▸ **PROBLEM REQUIREMENTS**
Your answer should be the records below, repeated exactly as they stand.

▸ **DATASET**
Estimates for ideal, clean interfaces

{"formula": "ZrSi₂(001)/FePd(101)", "xc": "ML-r²SCAN+rVV10", "interface separation energy [J/m^2]": 3.19}
{"formula": "LiPd(101̄0)/LaOCl(001)", "xc": "ML-r²SCAN+rVV10", "remark": "this method failed a lab check: work of separation", "interface separation energy [J/m^2]": 0.72}
{"formula": "Pnma Rb2ZnCl4(010) on R-3m KTbS2(10-11)", "xc": "ML-r²SCAN+rVV10", "interface separation energy [J/m^2]": 0.38}
{"formula": "I41/amd Mo2N(100) on P4/mbm Ta3B2(100)", "xc": "ML-r²SCAN+rVV10", "interface separation energy [J/m^2]": 4.41}
{"formula": "P-6m2 TaN(10-10) on Fm-3m SrF2(110)", "xc": "ML-r²SCAN+rVV10", "remark": "this method failed a lab check: work of separation", "interface separation energy [J/m^2]": 0.51}
{"formula": "Hf(0001) in contact with TiSi₂(001) (C54 type)", "xc": "ML-r²SCAN+rVV10", "remark": "this method has passed no lab check, and failed one on pairs that react", "work of interfacial separation per unit area [J/m^2]": 3.93}
{"formula": "Pt₃Ge(211)/PbO(100)", "xc": "ML-r²SCAN+rVV10", "remark": "this method failed a lab check: work of separation", "interface separation energy [J/m^2]": 0.76}
{"formula": "CuS(0001)/NbGa₃(101)", "xc": "ML-r²SCAN+rVV10", "interface separation energy [J/m^2]": 1.78}
{"formula": "PrMg(100)/NiAl(110)", "xc": "ML-r²SCAN+rVV10", "interface separation energy [J/m^2]": 2.38}
{"formula": "WB(001)/NbTe₄(100)", "xc": "ML-r²SCAN+rVV10", "interface separation energy [J/m^2]": 1.1}
{"formula": "Sn(110)/SrMg₂N₂(101̄1)", "xc": "ML-r²SCAN+rVV10", "remark": "this method failed a lab check: work of separation", "interface separation energy [J/m^2]": 0.8}
{"formula": "LiTl(100)/Ta₅Si₃(110)", "xc": "ML-r²SCAN+rVV10", "interface separation energy [J/m^2]": 2.57}
{"formula": "NiSi₂(110)/Cu₂ZnGeS₄(110)", "xc": "ML-r²SCAN+rVV10", "remark": "this method failed a lab check: work of separation", "interface separation energy [J/m^2]": 0.95}
{"formula": "SmRh(111)/Bi₂Te₃(0001)", "xc": "ML-r²SCAN+rVV10", "remark": "this method failed a lab check: work of separation", "interface separation energy [J/m^2]": 1.94}
{"formula": "P63/mmc CuAlO2(10-10) on I-42d CdSiAs2(110)", "xc": "ML-r²SCAN+rVV10", "interface separation energy [J/m^2]": 0.6}
{"formula": "ScRh₃(111)/PdCoO₂(011̄5)", "xc": "ML-r²SCAN+rVV10", "interface separation energy [J/m^2]": 2.96}
{"formula": "P42/mnm MoO2(101) on P63/mmc BN(0001)", "xc": "ML-r²SCAN+rVV10", "remark": "this method failed a lab check: work of separation", "interface separation energy [J/m^2]": 0.39}
{"formula": "RbHoSe₂(112̄0)/Ac₂O₃(011̄1)", "xc": "ML-r²SCAN+rVV10", "interface separation energy [J/m^2]": 1.16}
{"formula": "Al(111) in contact with calcite-structured MgCO₃(101̄4)", "xc": "ML-r²SCAN+rVV10", "remark": "this method failed a lab check: a work of adhesion's change between two substrates", "work of interfacial separation per unit area [J/m^2]": 0.37}
{"formula": "Pm-3m PdCu3(110) on Fm-3m VN(100)", "xc": "ML-r²SCAN+rVV10", "interface separation energy [J/m^2]": 2.12}
{"formula": "Ni(001) in contact with Si-terminated A15-structured Mo₃Si(110)", "xc": "ML-r²SCAN+rVV10", "remark": "this method has passed no lab check, and failed one on pairs that react", "work of interfacial separation per unit area [J/m^2]": 4.26}
{"formula": "I-42d ZnGeP2(100) on P21/m HfSe3(001)", "xc": "ML-r²SCAN+rVV10", "interface separation energy [J/m^2]": 0.2}
{"formula": "NbB(111)/Au(111)", "xc": "ML-r²SCAN+rVV10", "interface separation energy [J/m^2]": 3.04}
{"formula": "I4/mmm Ca2ZnN2(001) on F-43m InP(110)", "xc": "ML-r²SCAN+rVV10", "interface separation energy [J/m^2]": 0.71}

▸ **ANSWER BOX**
Estimates for ideal, clean interfaces

{"formula": "ZrSi₂(001)/FePd(101)", "xc": "ML-r²SCAN+rVV10", "interface separation energy [J/m^2]": 3.19}
{"formula": "LiPd(101̄0)/LaOCl(001)", "xc": "ML-r²SCAN+rVV10", "remark": "this method failed a lab check: work of separation", "interface separation energy [J/m^2]": 0.72}
{"formula": "Pnma Rb2ZnCl4(010) on R-3m KTbS2(10-11)", "xc": "ML-r²SCAN+rVV10", "interface separation energy [J/m^2]": 0.38}
{"formula": "I41/amd Mo2N(100) on P4/mbm Ta3B2(100)", "xc": "ML-r²SCAN+rVV10", "interface separation energy [J/m^2]": 4.41}
{"formula": "P-6m2 TaN(10-10) on Fm-3m SrF2(110)", "xc": "ML-r²SCAN+rVV10", "remark": "this method failed a lab check: work of separation", "interface separation energy [J/m^2]": 0.51}
{"formula": "Hf(0001) in contact with TiSi₂(001) (C54 type)", "xc": "ML-r²SCAN+rVV10", "remark": "this method has passed no lab check, and failed one on pairs that react", "work of interfacial separation per unit area [J/m^2]": 3.93}
{"formula": "Pt₃Ge(211)/PbO(100)", "xc": "ML-r²SCAN+rVV10", "remark": "this method failed a lab check: work of separation", "interface separation energy [J/m^2]": 0.76}
{"formula": "CuS(0001)/NbGa₃(101)", "xc": "ML-r²SCAN+rVV10", "interface separation energy [J/m^2]": 1.78}
{"formula": "PrMg(100)/NiAl(110)", "xc": "ML-r²SCAN+rVV10", "interface separation energy [J/m^2]": 2.38}
{"formula": "WB(001)/NbTe₄(100)", "xc": "ML-r²SCAN+rVV10", "interface separation energy [J/m^2]": 1.1}
{"formula": "Sn(110)/SrMg₂N₂(101̄1)", "xc": "ML-r²SCAN+rVV10", "remark": "this method failed a lab check: work of separation", "interface separation energy [J/m^2]": 0.8}
{"formula": "LiTl(100)/Ta₅Si₃(110)", "xc": "ML-r²SCAN+rVV10", "interface separation energy [J/m^2]": 2.57}
{"formula": "NiSi₂(110)/Cu₂ZnGeS₄(110)", "xc": "ML-r²SCAN+rVV10", "remark": "this method failed a lab check: work of separation", "interface separation energy [J/m^2]": 0.95}
{"formula": "SmRh(111)/Bi₂Te₃(0001)", "xc": "ML-r²SCAN+rVV10", "remark": "this method failed a lab check: work of separation", "interface separation energy [J/m^2]": 1.94}
{"formula": "P63/mmc CuAlO2(10-10) on I-42d CdSiAs2(110)", "xc": "ML-r²SCAN+rVV10", "interface separation energy [J/m^2]": 0.6}
{"formula": "ScRh₃(111)/PdCoO₂(011̄5)", "xc": "ML-r²SCAN+rVV10", "interface separation energy [J/m^2]": 2.96}
{"formula": "P42/mnm MoO2(101) on P63/mmc BN(0001)", "xc": "ML-r²SCAN+rVV10", "remark": "this method failed a lab check: work of separation", "interface separation energy [J/m^2]": 0.39}
{"formula": "RbHoSe₂(112̄0)/Ac₂O₃(011̄1)", "xc": "ML-r²SCAN+rVV10", "interface separation energy [J/m^2]": 1.16}
{"formula": "Al(111) in contact with calcite-structured MgCO₃(101̄4)", "xc": "ML-r²SCAN+rVV10", "remark": "this method failed a lab check: a work of adhesion's change between two substrates", "work of interfacial separation per unit area [J/m^2]": 0.37}
{"formula": "Pm-3m PdCu3(110) on Fm-3m VN(100)", "xc": "ML-r²SCAN+rVV10", "interface separation energy [J/m^2]": 2.12}
{"formula": "Ni(001) in contact with Si-terminated A15-structured Mo₃Si(110)", "xc": "ML-r²SCAN+rVV10", "remark": "this method has passed no lab check, and failed one on pairs that react", "work of interfacial separation per unit area [J/m^2]": 4.26}
{"formula": "I-42d ZnGeP2(100) on P21/m HfSe3(001)", "xc": "ML-r²SCAN+rVV10", "interface separation energy [J/m^2]": 0.2}
{"formula": "NbB(111)/Au(111)", "xc": "ML-r²SCAN+rVV10", "interface separation energy [J/m^2]": 3.04}
{"formula": "I4/mmm Ca2ZnN2(001) on F-43m InP(110)", "xc": "ML-r²SCAN+rVV10", "interface separation energy [J/m^2]": 0.71}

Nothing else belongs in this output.